# Assigned task
Please set down each line of the data again, unchanged.

# Data provided
▼
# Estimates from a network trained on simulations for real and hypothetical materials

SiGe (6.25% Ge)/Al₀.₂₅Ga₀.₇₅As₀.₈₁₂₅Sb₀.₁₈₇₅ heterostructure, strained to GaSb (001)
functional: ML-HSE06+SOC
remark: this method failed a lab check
▲
# Task answer
# Estimates from a network trained on simulations for real and hypothetical materials

SiGe (6.25% Ge)/Al₀.₂₅Ga₀.₇₅As₀.₈₁₂₅Sb₀.₁₈₇₅ heterostructure, strained to GaSb (001)
functional: ML-HSE06+SOC
remark: this method failed a lab check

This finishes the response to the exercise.